» **EXERCISE DETAILS**
When counting, include every line of the data that holds "yield", then state the total alone.

(Dataset entries)
------------------------------------------------------------
Calculations on Te incorporated on the Sb sublattice (Te$_\text{Sb}$) (site 1 of 2) in CsRbCd$_2$Sb$_2$ (cesium rubidium cadmium antimonide) (P4mm) (1 in 8) with PBEsol yield a density of states within about 0.4 eV of the Fermi energy of 0.105 states/eV per atom.

With PBEsol, we obtain for a neutral Ir vacancy (V$_\text{Ir}$) in intermetallic TaMoIr$_2$Co$_4$ (Amm2) (32-atom cell) a density of states within about 0.4 eV of the Fermi energy of 0.877 states/eV per atom and a maximum local spin moment of 0.436 μ_B.

Calculations on a neutral Ca vacancy (V$_\text{Ca}$) in intermetallic Ca$_2$Zn$_3$InGa$_4$ (P$\bar{4}$m2) (30-atom cell) with PBEsol (remark: doubtful: it relaxed to a cell whose proportions differ from the given one's by over 8%) yield a density of states within about 0.4 eV of the Fermi energy of 0.337 states/eV per atom.

Calculations on Mo incorporated on the Pd sublattice (Mo$_\text{Pd}$) in Cu3Au-type PdCu$_3$ (1 in 8) with HSE06 yield a density of states within about 0.4 eV of the Fermi energy of 0.333 states/eV per atom.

Simulation summary

orthorhombic ordered Hf₀.₂₅Ti₀.₇₅O₂ in Immm by DFT (PBEsol) → average distance between Hf and its 6 nearest neighbours 2.054 Å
------------------------------------------------------------
» **EXERCISE ANSWER**
3